*REQUIREMENT*
Without changing a character, output all of the records.

*GIVEN DATA*
{"compound": "SnHf3O8", "space_group": "P2, #3", "system": "iron-on-hafnium substitution (Fe_Hf), Wyckoff site 1c, atomic coordinates 0.5, 0.5, 0", "method": "r2SCAN with HSE06 band edges", "remark": "further charges may be stable", "ZPL (e⁻ capture at q = 0) [eV]": 3.87, "reorganization energy for electron capture by the q = 0 defect [eV]": 1.13, "average phonon energy for electron capture in charge state 0 [meV]": 76, "S (Huang–Rhys, lower bound) for e⁻ capture at q = 0": 14.8, "classical electron capture barrier ΔEb (initial charge 0) [eV]": 1.67, "emission peak energy for radiative electron capture in charge state 0 [eV]": 2.75}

Simulation summary

Formula, Theory, Remark, log₁₀ of the forward rate constant kf (s⁻¹) at 200 °C, log₁₀ of the forward rate constant kf (s⁻¹) at 300 °C, log₁₀ of the forward rate constant kf (s⁻¹) at 400 °C, "log₁₀(k_−1/s⁻¹), reverse step, per site with θ = 1 for each reacting adsorbate, T = 300 °C"
the reaction cyclo[C(CH2CH3)CH2CH2CH2CH2]* → cyclo[C(CH2CH3)CH2CH2CH2CH]* + H* on Ni/Si-terminated NiSi(010) (axes b < a < c), harmonic transition-state theory on r2SCAN+rVV10//rev-vdW-DF2, the same calculation in rev-vdW-DF2 missed its lab check on barriers, 2.2, 4.1, 5.4, -3.4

First-principles data

According to PBEsol, Na$_{6}$Si$_{2}$O$_{7}$ (hexasodium disilicate) (P2/c) has a volume of 13 Å³/atom.

At the MACE-MPA-0 (machine-learned potential) level, Ti$_{2}$Ir$_{3}$Ru$_{3}$ (P-3m1) shows a volume of 14 Å³/atom.

At the rigid-ion Morse (force field) level, Mg$_{2}$ZrSnO$_{6}$ (R3) shows a volume of 11 Å³/atom.

According to r2SCAN, KNaZn$_{3}$O$_{4}$ (Cm) (+1.5% biaxial strain parallel to (001)) has a volume of 14 Å³/atom.

At the PET-OMAD-S (machine-learned potential) level, Ga3NAs2 (I-4m2) shows a volume of 18 Å³/atom.

According to PET-OMAD-S+D3(BJ) (machine-learned potential), BiAs$_{7}$S$_{12}$ (Pm) (+1.6% biaxial strain parallel to (010)) has a volume of 20 Å³/atom.

According to SevenNet-l3i5 (machine-learned potential), HfZr$_{2}$Ni$_{4}$As$_{4}$ (Pm) has a volume of 16 Å³/atom.

At the r2SCAN level, Hg$_{2}$SSe (R3m) (ordered R3m structure with 25% unlike-atom pairs) shows a volume of 28 Å³/atom.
GGA-PBEsol gives the (110) face of FeCoNiAl in P4mm, #99 (d_slab = 6.1 Å) a surface energy of 2.0 J m-2.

Computed values

C2 Sc3 (P-3m1) by PBEsol → lowest ω_opt(Γ) (< 0 if imaginary) 132.2 cm^-1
Calculated properties

crystal, symmetry, method, calculated band gap [eV]
cesium molybdenum rhenium oxide (Cs₄MoRe₂O₁₂), "I4̄2d, no. 122", HSE06, 5.0
hafnium ruthenium antimonide (Hf₆RuSb₂), "P6̄2m, no. 189", r2SCAN, 0.0
cesium gallium tungsten oxide (Cs₃GaWO₆), "P2/m, no. 10", HSE06, 4.8
NO₂ClF₂, "P1̄, no. 2", HSE06, 4.2
mercury scandium chloride (HgScCl₄), "P1̄, no. 2", HSE06, 3.7
NaLi₂(BF₄)₃, "Cmcm, no. 63", r2SCAN, 9.3
cesium platinum fluoride (Cs₃PtF), "Pm3̄m, no. 221", r2SCAN+rVV10, 1.3
GaSnO(BO3), Pbcn, HSE06, 2.5
C₄H₅O₂N₃, "P1, no. 1", HSE06+D3, 4.0
In2SeS, P4/nmm, HSE06, 0.3
bismuth tin selenide (Bi₂SnSe₄), "C2/m, no. 12", HSE06, 0.8
KGeIF₂, "P2₁/m, no. 11", DD-r2SCANH with spin-orbit coupling, 5.2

{"compound": "SrCa2O3", "space_group": "P-3m1", "system": "(10-10) surface, 12.0 Å slab", "method": "r2SCAN", "EA [eV]": 2.2}
{"compound": "ordered In0.5Sc0.5N", "space_group": "Pmc21", "system": "(010) surface, 18.3 Å slab", "method": "r2SCAN", "EA [eV]": 3.8}
{"compound": "ordered In0.8Al0.2P0.8Sb0.2", "space_group": "I-4m2", "system": "(100) surface, 4.2 Å slab", "method": "MS0", "EA [eV]": 3.4}
{"compound": "ordered BiSbS1.5Te1.5", "space_group": "P2/m", "system": "2D sheet, 2L", "method": "HSE06+D3", "EA [eV]": 4.8}
{"compound": "ordered PdSe0.5S1.5", "space_group": "P21", "system": "(100) surface, 5.8 Å slab", "method": "r2SCAN", "EA [eV]": 4.7}
{"compound": "RhSbS3", "system": "Ir substituting for Rh in a sheet, 1 in 8", "method": "r²SCAN+rVV10", "EA [eV]": 4.8}
{"compound": "KAuO2", "space_group": "Cmcm", "system": "(100) surface, 6.5 Å slab", "method": "r²SCAN+D4", "EA [eV]": 2.9}
{"compound": "BaPdO3", "space_group": "C2/m", "system": "(010) surface, 8.4 Å slab", "method": "HSE06", "EA [eV]": 3.4}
DFT results

Calculations on monoclinic PbGa₂Cl₆ (C2/c, No. 15) with r2SCAN+rVV10 yield a n(Pb 6s) per atom summed over filled states of 1.9, an occupied Pb 6s band centre relative to the VBM of -5.71 eV, a n(Pb 6p) per atom summed over filled states of 1.3, a n(Ga 4s) per atom summed over filled states of 1.0, an occupied Ga 4s band centre relative to the VBM of -6.97 eV and a n(Ga 4p) per atom summed over filled states of 1.6.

*REPLY TO THE EXERCISE*
{"compound": "SnHf3O8", "space_group": "P2, #3", "system": "iron-on-hafnium substitution (Fe_Hf), Wyckoff site 1c, atomic coordinates 0.5, 0.5, 0", "method": "r2SCAN with HSE06 band edges", "remark": "further charges may be stable", "ZPL (e⁻ capture at q = 0) [eV]": 3.87, "reorganization energy for electron capture by the q = 0 defect [eV]": 1.13, "average phonon energy for electron capture in charge state 0 [meV]": 76, "S (Huang–Rhys, lower bound) for e⁻ capture at q = 0": 14.8, "classical electron capture barrier ΔEb (initial charge 0) [eV]": 1.67, "emission peak energy for radiative electron capture in charge state 0 [eV]": 2.75}

Simulation summary

Formula, Theory, Remark, log₁₀ of the forward rate constant kf (s⁻¹) at 200 °C, log₁₀ of the forward rate constant kf (s⁻¹) at 300 °C, log₁₀ of the forward rate constant kf (s⁻¹) at 400 °C, "log₁₀(k_−1/s⁻¹), reverse step, per site with θ = 1 for each reacting adsorbate, T = 300 °C"
the reaction cyclo[C(CH2CH3)CH2CH2CH2CH2]* → cyclo[C(CH2CH3)CH2CH2CH2CH]* + H* on Ni/Si-terminated NiSi(010) (axes b < a < c), harmonic transition-state theory on r2SCAN+rVV10//rev-vdW-DF2, the same calculation in rev-vdW-DF2 missed its lab check on barriers, 2.2, 4.1, 5.4, -3.4

First-principles data

According to PBEsol, Na$_{6}$Si$_{2}$O$_{7}$ (hexasodium disilicate) (P2/c) has a volume of 13 Å³/atom.

At the MACE-MPA-0 (machine-learned potential) level, Ti$_{2}$Ir$_{3}$Ru$_{3}$ (P-3m1) shows a volume of 14 Å³/atom.

At the rigid-ion Morse (force field) level, Mg$_{2}$ZrSnO$_{6}$ (R3) shows a volume of 11 Å³/atom.

According to r2SCAN, KNaZn$_{3}$O$_{4}$ (Cm) (+1.5% biaxial strain parallel to (001)) has a volume of 14 Å³/atom.

At the PET-OMAD-S (machine-learned potential) level, Ga3NAs2 (I-4m2) shows a volume of 18 Å³/atom.

According to PET-OMAD-S+D3(BJ) (machine-learned potential), BiAs$_{7}$S$_{12}$ (Pm) (+1.6% biaxial strain parallel to (010)) has a volume of 20 Å³/atom.

According to SevenNet-l3i5 (machine-learned potential), HfZr$_{2}$Ni$_{4}$As$_{4}$ (Pm) has a volume of 16 Å³/atom.

At the r2SCAN level, Hg$_{2}$SSe (R3m) (ordered R3m structure with 25% unlike-atom pairs) shows a volume of 28 Å³/atom.
GGA-PBEsol gives the (110) face of FeCoNiAl in P4mm, #99 (d_slab = 6.1 Å) a surface energy of 2.0 J m-2.

Computed values

C2 Sc3 (P-3m1) by PBEsol → lowest ω_opt(Γ) (< 0 if imaginary) 132.2 cm^-1
Calculated properties

crystal, symmetry, method, calculated band gap [eV]
cesium molybdenum rhenium oxide (Cs₄MoRe₂O₁₂), "I4̄2d, no. 122", HSE06, 5.0
hafnium ruthenium antimonide (Hf₆RuSb₂), "P6̄2m, no. 189", r2SCAN, 0.0
cesium gallium tungsten oxide (Cs₃GaWO₆), "P2/m, no. 10", HSE06, 4.8
NO₂ClF₂, "P1̄, no. 2", HSE06, 4.2
mercury scandium chloride (HgScCl₄), "P1̄, no. 2", HSE06, 3.7
NaLi₂(BF₄)₃, "Cmcm, no. 63", r2SCAN, 9.3
cesium platinum fluoride (Cs₃PtF), "Pm3̄m, no. 221", r2SCAN+rVV10, 1.3
GaSnO(BO3), Pbcn, HSE06, 2.5
C₄H₅O₂N₃, "P1, no. 1", HSE06+D3, 4.0
In2SeS, P4/nmm, HSE06, 0.3
bismuth tin selenide (Bi₂SnSe₄), "C2/m, no. 12", HSE06, 0.8
KGeIF₂, "P2₁/m, no. 11", DD-r2SCANH with spin-orbit coupling, 5.2

{"compound": "SrCa2O3", "space_group": "P-3m1", "system": "(10-10) surface, 12.0 Å slab", "method": "r2SCAN", "EA [eV]": 2.2}
{"compound": "ordered In0.5Sc0.5N", "space_group": "Pmc21", "system": "(010) surface, 18.3 Å slab", "method": "r2SCAN", "EA [eV]": 3.8}
{"compound": "ordered In0.8Al0.2P0.8Sb0.2", "space_group": "I-4m2", "system": "(100) surface, 4.2 Å slab", "method": "MS0", "EA [eV]": 3.4}
{"compound": "ordered BiSbS1.5Te1.5", "space_group": "P2/m", "system": "2D sheet, 2L", "method": "HSE06+D3", "EA [eV]": 4.8}
{"compound": "ordered PdSe0.5S1.5", "space_group": "P21", "system": "(100) surface, 5.8 Å slab", "method": "r2SCAN", "EA [eV]": 4.7}
{"compound": "RhSbS3", "system": "Ir substituting for Rh in a sheet, 1 in 8", "method": "r²SCAN+rVV10", "EA [eV]": 4.8}
{"compound": "KAuO2", "space_group": "Cmcm", "system": "(100) surface, 6.5 Å slab", "method": "r²SCAN+D4", "EA [eV]": 2.9}
{"compound": "BaPdO3", "space_group": "C2/m", "system": "(010) surface, 8.4 Å slab", "method": "HSE06", "EA [eV]": 3.4}
DFT results

Calculations on monoclinic PbGa₂Cl₆ (C2/c, No. 15) with r2SCAN+rVV10 yield a n(Pb 6s) per atom summed over filled states of 1.9, an occupied Pb 6s band centre relative to the VBM of -5.71 eV, a n(Pb 6p) per atom summed over filled states of 1.3, a n(Ga 4s) per atom summed over filled states of 1.0, an occupied Ga 4s band centre relative to the VBM of -6.97 eV and a n(Ga 4p) per atom summed over filled states of 1.6.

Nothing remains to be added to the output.